Where the listing below has a line with "Zr3Hf3Y4O18 (space group", write out exactly that line and every line after it, stopping after the line with "CCl4 (space group".

#### Task data

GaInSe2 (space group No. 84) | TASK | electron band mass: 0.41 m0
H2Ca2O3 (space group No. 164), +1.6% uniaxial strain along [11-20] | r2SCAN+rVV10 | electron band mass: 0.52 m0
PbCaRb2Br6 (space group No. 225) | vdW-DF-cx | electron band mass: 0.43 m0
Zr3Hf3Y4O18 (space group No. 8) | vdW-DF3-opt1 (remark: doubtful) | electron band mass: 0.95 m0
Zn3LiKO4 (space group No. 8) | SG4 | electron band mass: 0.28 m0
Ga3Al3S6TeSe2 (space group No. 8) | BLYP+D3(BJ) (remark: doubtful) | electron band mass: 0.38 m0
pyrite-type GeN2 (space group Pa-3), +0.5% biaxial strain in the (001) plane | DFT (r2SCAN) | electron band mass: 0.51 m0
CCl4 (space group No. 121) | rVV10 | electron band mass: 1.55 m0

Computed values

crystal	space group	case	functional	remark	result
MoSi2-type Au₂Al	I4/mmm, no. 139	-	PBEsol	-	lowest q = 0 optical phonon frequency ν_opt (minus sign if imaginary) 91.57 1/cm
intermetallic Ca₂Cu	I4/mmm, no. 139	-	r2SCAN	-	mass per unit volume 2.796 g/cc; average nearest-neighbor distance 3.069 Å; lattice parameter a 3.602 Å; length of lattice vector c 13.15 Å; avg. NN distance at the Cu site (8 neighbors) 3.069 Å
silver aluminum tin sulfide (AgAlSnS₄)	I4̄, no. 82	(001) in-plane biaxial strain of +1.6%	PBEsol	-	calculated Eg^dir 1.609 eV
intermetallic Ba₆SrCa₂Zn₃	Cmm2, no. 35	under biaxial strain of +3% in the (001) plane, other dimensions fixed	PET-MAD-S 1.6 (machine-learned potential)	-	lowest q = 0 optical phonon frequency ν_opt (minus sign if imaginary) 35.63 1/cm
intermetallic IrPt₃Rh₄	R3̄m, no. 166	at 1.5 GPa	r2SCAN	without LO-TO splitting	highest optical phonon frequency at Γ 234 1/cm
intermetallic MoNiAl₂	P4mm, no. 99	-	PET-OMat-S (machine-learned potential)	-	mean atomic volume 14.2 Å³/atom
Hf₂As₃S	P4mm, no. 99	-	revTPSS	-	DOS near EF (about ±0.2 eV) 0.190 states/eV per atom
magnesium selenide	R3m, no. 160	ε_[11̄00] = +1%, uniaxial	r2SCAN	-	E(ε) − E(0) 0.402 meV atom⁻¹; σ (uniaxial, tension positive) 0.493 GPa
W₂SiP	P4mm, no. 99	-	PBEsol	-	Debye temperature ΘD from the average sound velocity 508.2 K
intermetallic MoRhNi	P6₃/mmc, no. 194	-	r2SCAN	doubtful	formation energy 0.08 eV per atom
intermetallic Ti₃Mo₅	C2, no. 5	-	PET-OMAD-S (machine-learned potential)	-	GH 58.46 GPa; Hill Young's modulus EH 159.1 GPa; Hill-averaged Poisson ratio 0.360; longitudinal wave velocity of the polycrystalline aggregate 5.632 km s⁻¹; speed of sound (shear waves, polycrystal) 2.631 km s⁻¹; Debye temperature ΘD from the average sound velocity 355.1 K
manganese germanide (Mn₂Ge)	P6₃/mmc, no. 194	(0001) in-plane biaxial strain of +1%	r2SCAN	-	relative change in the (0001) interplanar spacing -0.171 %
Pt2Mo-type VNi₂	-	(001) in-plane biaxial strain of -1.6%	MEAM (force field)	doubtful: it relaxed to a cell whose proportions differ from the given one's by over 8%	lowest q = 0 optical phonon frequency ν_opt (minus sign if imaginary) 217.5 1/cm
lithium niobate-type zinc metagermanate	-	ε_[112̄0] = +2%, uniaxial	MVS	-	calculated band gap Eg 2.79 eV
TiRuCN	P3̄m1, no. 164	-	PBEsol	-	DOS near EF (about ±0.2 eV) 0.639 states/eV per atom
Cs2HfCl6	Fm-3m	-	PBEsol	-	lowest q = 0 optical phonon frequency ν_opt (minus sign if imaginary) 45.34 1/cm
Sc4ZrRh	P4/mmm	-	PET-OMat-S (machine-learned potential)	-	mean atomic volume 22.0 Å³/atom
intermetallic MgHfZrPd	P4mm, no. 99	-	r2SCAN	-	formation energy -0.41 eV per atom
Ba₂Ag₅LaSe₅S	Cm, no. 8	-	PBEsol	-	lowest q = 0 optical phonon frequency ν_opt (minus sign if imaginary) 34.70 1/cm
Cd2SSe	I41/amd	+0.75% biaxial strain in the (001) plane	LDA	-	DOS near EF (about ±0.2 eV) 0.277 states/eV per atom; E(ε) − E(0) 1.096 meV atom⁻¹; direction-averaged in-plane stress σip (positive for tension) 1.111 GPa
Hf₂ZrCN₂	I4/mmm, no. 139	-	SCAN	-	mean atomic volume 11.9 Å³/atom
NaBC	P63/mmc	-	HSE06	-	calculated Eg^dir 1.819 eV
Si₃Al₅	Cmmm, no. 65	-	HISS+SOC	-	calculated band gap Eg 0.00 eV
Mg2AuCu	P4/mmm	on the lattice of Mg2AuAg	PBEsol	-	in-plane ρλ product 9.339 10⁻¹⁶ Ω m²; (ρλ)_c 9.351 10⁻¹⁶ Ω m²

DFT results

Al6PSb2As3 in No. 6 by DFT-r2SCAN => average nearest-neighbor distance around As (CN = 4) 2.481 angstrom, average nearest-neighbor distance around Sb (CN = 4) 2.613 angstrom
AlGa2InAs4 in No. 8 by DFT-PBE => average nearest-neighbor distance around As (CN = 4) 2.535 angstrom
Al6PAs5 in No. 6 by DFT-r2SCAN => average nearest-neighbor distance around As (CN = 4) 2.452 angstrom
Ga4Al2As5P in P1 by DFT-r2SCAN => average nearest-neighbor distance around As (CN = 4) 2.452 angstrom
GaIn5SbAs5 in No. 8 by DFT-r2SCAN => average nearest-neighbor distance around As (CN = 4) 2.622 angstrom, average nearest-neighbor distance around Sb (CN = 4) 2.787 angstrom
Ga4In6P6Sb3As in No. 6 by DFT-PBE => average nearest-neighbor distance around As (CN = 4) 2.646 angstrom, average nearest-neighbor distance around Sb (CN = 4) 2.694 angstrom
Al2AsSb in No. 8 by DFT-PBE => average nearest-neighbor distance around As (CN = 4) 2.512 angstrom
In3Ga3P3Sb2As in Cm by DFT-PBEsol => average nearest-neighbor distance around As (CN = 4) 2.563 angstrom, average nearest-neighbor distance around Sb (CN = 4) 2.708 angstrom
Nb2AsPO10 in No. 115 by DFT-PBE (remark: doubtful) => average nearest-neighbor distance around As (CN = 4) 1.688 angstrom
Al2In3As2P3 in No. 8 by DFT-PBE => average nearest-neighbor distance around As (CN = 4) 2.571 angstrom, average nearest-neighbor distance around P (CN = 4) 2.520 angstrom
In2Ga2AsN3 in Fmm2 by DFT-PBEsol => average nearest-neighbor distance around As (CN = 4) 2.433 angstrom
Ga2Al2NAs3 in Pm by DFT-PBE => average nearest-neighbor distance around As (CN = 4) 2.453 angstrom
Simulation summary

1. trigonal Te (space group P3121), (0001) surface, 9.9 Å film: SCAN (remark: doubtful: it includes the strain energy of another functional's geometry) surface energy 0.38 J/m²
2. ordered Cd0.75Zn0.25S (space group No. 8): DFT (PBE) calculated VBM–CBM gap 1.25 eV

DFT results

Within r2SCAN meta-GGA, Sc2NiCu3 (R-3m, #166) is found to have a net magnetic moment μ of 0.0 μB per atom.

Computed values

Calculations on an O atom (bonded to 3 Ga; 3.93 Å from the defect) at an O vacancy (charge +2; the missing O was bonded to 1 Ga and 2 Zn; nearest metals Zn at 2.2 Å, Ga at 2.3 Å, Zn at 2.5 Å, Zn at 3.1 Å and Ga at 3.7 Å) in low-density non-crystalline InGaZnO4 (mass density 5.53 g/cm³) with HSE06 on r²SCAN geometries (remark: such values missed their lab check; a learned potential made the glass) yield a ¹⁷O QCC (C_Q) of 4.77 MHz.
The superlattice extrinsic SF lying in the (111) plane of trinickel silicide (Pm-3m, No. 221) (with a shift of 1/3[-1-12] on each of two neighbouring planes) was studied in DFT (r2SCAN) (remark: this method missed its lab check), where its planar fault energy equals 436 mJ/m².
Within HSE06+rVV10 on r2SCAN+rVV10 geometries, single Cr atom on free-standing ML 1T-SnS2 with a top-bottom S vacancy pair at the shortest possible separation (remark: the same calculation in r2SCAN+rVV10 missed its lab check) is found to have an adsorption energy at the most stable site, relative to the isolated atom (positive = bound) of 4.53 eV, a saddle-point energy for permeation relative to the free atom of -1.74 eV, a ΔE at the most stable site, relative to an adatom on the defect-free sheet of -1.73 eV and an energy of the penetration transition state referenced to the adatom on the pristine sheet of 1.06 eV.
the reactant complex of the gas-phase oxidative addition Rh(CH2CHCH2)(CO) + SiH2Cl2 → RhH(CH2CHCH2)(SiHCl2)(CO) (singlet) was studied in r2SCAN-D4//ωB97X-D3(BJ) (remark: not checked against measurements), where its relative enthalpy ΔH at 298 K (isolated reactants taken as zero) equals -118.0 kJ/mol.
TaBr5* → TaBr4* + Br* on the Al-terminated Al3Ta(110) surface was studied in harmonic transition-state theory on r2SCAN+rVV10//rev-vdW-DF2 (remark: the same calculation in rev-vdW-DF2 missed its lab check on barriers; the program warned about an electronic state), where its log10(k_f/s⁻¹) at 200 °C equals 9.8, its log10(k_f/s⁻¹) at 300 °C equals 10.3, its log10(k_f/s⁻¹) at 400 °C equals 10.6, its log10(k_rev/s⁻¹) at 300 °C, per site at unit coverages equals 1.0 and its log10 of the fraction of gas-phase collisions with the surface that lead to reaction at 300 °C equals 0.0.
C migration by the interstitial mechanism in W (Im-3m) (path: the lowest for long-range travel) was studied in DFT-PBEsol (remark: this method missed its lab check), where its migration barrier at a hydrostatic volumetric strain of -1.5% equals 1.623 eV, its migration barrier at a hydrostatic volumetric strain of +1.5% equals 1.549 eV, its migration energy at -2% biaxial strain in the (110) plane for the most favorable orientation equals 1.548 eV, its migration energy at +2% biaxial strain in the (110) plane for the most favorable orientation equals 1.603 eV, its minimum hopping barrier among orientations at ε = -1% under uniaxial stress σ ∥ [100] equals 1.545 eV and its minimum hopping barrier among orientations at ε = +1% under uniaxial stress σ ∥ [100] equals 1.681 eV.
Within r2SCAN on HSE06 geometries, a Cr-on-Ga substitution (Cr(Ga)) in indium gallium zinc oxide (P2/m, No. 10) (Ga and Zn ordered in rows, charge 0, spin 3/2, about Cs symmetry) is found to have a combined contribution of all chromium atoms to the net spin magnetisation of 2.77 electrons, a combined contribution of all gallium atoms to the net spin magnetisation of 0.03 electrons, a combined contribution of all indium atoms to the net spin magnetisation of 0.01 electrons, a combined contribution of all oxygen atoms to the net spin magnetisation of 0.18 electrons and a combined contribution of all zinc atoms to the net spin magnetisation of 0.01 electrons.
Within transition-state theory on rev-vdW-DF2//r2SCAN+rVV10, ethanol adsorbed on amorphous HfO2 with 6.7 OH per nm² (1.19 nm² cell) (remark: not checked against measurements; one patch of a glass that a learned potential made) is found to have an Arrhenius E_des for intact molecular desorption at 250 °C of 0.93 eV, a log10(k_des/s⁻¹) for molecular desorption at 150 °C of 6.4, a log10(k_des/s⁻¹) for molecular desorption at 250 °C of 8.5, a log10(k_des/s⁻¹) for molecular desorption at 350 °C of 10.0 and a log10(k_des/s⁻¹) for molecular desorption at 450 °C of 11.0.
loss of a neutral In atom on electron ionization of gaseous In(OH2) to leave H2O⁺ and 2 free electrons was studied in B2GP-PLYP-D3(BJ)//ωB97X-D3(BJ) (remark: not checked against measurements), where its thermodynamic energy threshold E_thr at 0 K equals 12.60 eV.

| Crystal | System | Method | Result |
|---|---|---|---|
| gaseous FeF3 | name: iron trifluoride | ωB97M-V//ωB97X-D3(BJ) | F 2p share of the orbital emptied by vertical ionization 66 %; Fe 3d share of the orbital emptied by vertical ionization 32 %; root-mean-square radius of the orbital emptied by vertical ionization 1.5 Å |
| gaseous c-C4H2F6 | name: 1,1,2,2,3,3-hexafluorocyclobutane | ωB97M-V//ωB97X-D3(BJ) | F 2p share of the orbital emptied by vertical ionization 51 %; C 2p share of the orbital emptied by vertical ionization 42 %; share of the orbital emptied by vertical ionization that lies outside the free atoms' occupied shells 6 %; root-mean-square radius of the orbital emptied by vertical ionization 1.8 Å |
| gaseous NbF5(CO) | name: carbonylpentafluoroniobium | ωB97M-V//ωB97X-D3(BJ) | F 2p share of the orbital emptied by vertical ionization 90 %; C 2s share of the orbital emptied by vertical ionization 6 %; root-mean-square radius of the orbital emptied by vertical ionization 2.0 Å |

########

▶ [Exercise response]:
Zr3Hf3Y4O18 (space group No. 8) | vdW-DF3-opt1 (remark: doubtful) | electron band mass: 0.95 m0
Zn3LiKO4 (space group No. 8) | SG4 | electron band mass: 0.28 m0
Ga3Al3S6TeSe2 (space group No. 8) | BLYP+D3(BJ) (remark: doubtful) | electron band mass: 0.38 m0
pyrite-type GeN2 (space group Pa-3), +0.5% biaxial strain in the (001) plane | DFT (r2SCAN) | electron band mass: 0.51 m0
CCl4 (space group No. 121) | rVV10 | electron band mass: 1.55 m0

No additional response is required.